● WHAT IS REQUIRED:
Could you repeat, word for word, only the lines from the one containing "Formula & System" through the final line of the records below?

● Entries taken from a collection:
☆ ☆ ☆ ☆ ☆ ☆ ☆

Computed values

Formula & System & Method & Remark & Result \\
\hline
decomposition step of surface-bound cyclic CCH(O)CH$_2$CHCHCH to cyclic CCH(O)CHCHCHCH plus adsorbed H on Ru(10$\bar{1}$1) & - & r²SCAN+rVV10//rev-vdW-DF2 & the same calculation in rev-vdW-DF2 missed its lab check & activation energy from the adsorbed reactant 0.36 eV \\
N₂H₄(ads) → 2 NH₂(ads) on Mo(110) with 10.7 preadsorbed O atoms per nm² & 1.12 nm² cell & optB88-vdW//rev-vdW-DF2 & the same calculation in rev-vdW-DF2 missed its lab check on clean surfaces' barriers; the layer has a lower arrangement that the search missed & activation energy from the adsorbed reactant 0.85 eV; reverse barrier referenced to the products adsorbed separately 3.14 eV; ΔE$_a$,app (covered − clean), with gas-phase reference states 0.36 eV \\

☆ ☆ ☆ ☆ ☆ ☆ ☆

● SOLUTION TO THIS PROBLEM:
Formula & System & Method & Remark & Result \\
\hline
decomposition step of surface-bound cyclic CCH(O)CH$_2$CHCHCH to cyclic CCH(O)CHCHCHCH plus adsorbed H on Ru(10$\bar{1}$1) & - & r²SCAN+rVV10//rev-vdW-DF2 & the same calculation in rev-vdW-DF2 missed its lab check & activation energy from the adsorbed reactant 0.36 eV \\
N₂H₄(ads) → 2 NH₂(ads) on Mo(110) with 10.7 preadsorbed O atoms per nm² & 1.12 nm² cell & optB88-vdW//rev-vdW-DF2 & the same calculation in rev-vdW-DF2 missed its lab check on clean surfaces' barriers; the layer has a lower arrangement that the search missed & activation energy from the adsorbed reactant 0.85 eV; reverse barrier referenced to the products adsorbed separately 3.14 eV; ΔE$_a$,app (covered − clean), with gas-phase reference states 0.36 eV \\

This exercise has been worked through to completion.